» AIM OF THE EXERCISE: All of the records need to be retyped exactly, with no line dropped.

» DATA SUPPLIED:
******************************
Calculated properties

SevenNet-l3i5 (machine-learned potential) run on FeCo3Ni8 (P-31m), Au substituting for Ni (next to 3 Fe and 9 Ni), 1 in 24 finished: substitution energy E_sub = 0.7 eV
MACE-MPA-0 (machine-learned potential) run on Mn3Sn2 (R-3m) (remark: not the ground state) finished: V/N = 17 Å3/atom
BEEF-vdW run on TlHBr2, (100) film, about 7 Å thick (on the ordered crystal's own axes), with Cl for the outermost Br finished: electron affinity = 3.3 eV
HSE06 run on Pt3Pd13 (Amm2) finished: DOS within ~0.4 eV of EF = 1.232 states/eV per atom
PET-OMat-S (machine-learned potential) run on Zr4ZnInC2 (P-6m2) finished: V/N = 18 Å3/atom
r2SCAN+D3(BJ) run on AgGeSeS2 (C2/m), sheet, 2 layers finished: mean nearest-neighbour distance = 2.307 angstrom, out-of-plane distance between the outermost atoms = 18.18 angstrom, mean spacing of neighbouring layers = 9.942 angstrom
r²SCAN run on NiCu2Al2 (R3m), indium-for-aluminum substitution (next to 6 Al and 6 Cu), 1 in 14 finished: lattice parameter a = 2.702 angstrom, c-axis lattice parameter = 30.36 angstrom, mean dopant–neighbour distance over the 12 closest atoms = 2.717 angstrom, change in average atomic volume = 1.844 %
vdW-DF3-opt1 run on TaMoS3Se (R3m), neutral Se-on-S antisite (site 2 of 3), 24-atom cell, from the pure elements (remark: doubtful: it includes the strain energy of another functional's geometry) finished: ΔEf = 0.6 eV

DFT results

[rev-vdW-DF2] In2NP (space group P-3m1): N(E) within ~0.2 eV of EF = 0.402 states/eV per atom, avg. Fermi velocity vF = 6.668 10⁵ m/s
[GGA-PBEsol] HfWTi2Si4 (space group Pm), -1% uniaxial strain along [010]: largest Si–ligand distance in the first coordination shell = 2.822 Å, mean strain normal to the load axis = 0.349 %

Computed values

formula; symmetry; method; density [g/cm³]; energy above competing phases [meV/atom]; cohesive energy [eV/atom]; states at Fermi level [per eV per atom]
LaAgTl2; I4/mmm; r2SCAN; 10.25; 28; 3.10; 0.51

r²SCAN gives a neutral Ta-site vacancy (V_{Ta}) (site 1 of 2) in HfTa2NbC4 (#25) (32 atoms per supercell, pure elements as reference) (remark: doubtful) a formation enthalpy of 5.0 eV.
PET-OMAD-S (machine-learned potential) predicts that a neutral N-site vacancy (V_{N}) (5-fold site) in ScHf6N8 (#225) (60 atoms per supercell, pure elements as reference) has a formation enthalpy of 3.7 eV.
PET-OMat-S (machine-learned potential) predicts that neutral antisite Sb on the Ga sublattice (Sb_{Ga}) (next to 1 P and 3 Sb) in ordered Ga0.6Al0.4P0.4Sb0.6 (#160) (30 atoms per supercell, pure elements as reference) has a formation enthalpy of 2.0 eV.
r2SCAN+rVV10 gives neutral Ar at an interstitial site (Ar_{i}) in Ag14InSn (#123) (32 atoms per supercell, pure elements as reference) a formation enthalpy of 6.6 eV.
******************************
» ANSWER BOX:
Calculated properties

SevenNet-l3i5 (machine-learned potential) run on FeCo3Ni8 (P-31m), Au substituting for Ni (next to 3 Fe and 9 Ni), 1 in 24 finished: substitution energy E_sub = 0.7 eV
MACE-MPA-0 (machine-learned potential) run on Mn3Sn2 (R-3m) (remark: not the ground state) finished: V/N = 17 Å3/atom
BEEF-vdW run on TlHBr2, (100) film, about 7 Å thick (on the ordered crystal's own axes), with Cl for the outermost Br finished: electron affinity = 3.3 eV
HSE06 run on Pt3Pd13 (Amm2) finished: DOS within ~0.4 eV of EF = 1.232 states/eV per atom
PET-OMat-S (machine-learned potential) run on Zr4ZnInC2 (P-6m2) finished: V/N = 18 Å3/atom
r2SCAN+D3(BJ) run on AgGeSeS2 (C2/m), sheet, 2 layers finished: mean nearest-neighbour distance = 2.307 angstrom, out-of-plane distance between the outermost atoms = 18.18 angstrom, mean spacing of neighbouring layers = 9.942 angstrom
r²SCAN run on NiCu2Al2 (R3m), indium-for-aluminum substitution (next to 6 Al and 6 Cu), 1 in 14 finished: lattice parameter a = 2.702 angstrom, c-axis lattice parameter = 30.36 angstrom, mean dopant–neighbour distance over the 12 closest atoms = 2.717 angstrom, change in average atomic volume = 1.844 %
vdW-DF3-opt1 run on TaMoS3Se (R3m), neutral Se-on-S antisite (site 2 of 3), 24-atom cell, from the pure elements (remark: doubtful: it includes the strain energy of another functional's geometry) finished: ΔEf = 0.6 eV

DFT results

[rev-vdW-DF2] In2NP (space group P-3m1): N(E) within ~0.2 eV of EF = 0.402 states/eV per atom, avg. Fermi velocity vF = 6.668 10⁵ m/s
[GGA-PBEsol] HfWTi2Si4 (space group Pm), -1% uniaxial strain along [010]: largest Si–ligand distance in the first coordination shell = 2.822 Å, mean strain normal to the load axis = 0.349 %

Computed values

formula; symmetry; method; density [g/cm³]; energy above competing phases [meV/atom]; cohesive energy [eV/atom]; states at Fermi level [per eV per atom]
LaAgTl2; I4/mmm; r2SCAN; 10.25; 28; 3.10; 0.51

r²SCAN gives a neutral Ta-site vacancy (V_{Ta}) (site 1 of 2) in HfTa2NbC4 (#25) (32 atoms per supercell, pure elements as reference) (remark: doubtful) a formation enthalpy of 5.0 eV.
PET-OMAD-S (machine-learned potential) predicts that a neutral N-site vacancy (V_{N}) (5-fold site) in ScHf6N8 (#225) (60 atoms per supercell, pure elements as reference) has a formation enthalpy of 3.7 eV.
PET-OMat-S (machine-learned potential) predicts that neutral antisite Sb on the Ga sublattice (Sb_{Ga}) (next to 1 P and 3 Sb) in ordered Ga0.6Al0.4P0.4Sb0.6 (#160) (30 atoms per supercell, pure elements as reference) has a formation enthalpy of 2.0 eV.
r2SCAN+rVV10 gives neutral Ar at an interstitial site (Ar_{i}) in Ag14InSn (#123) (32 atoms per supercell, pure elements as reference) a formation enthalpy of 6.6 eV.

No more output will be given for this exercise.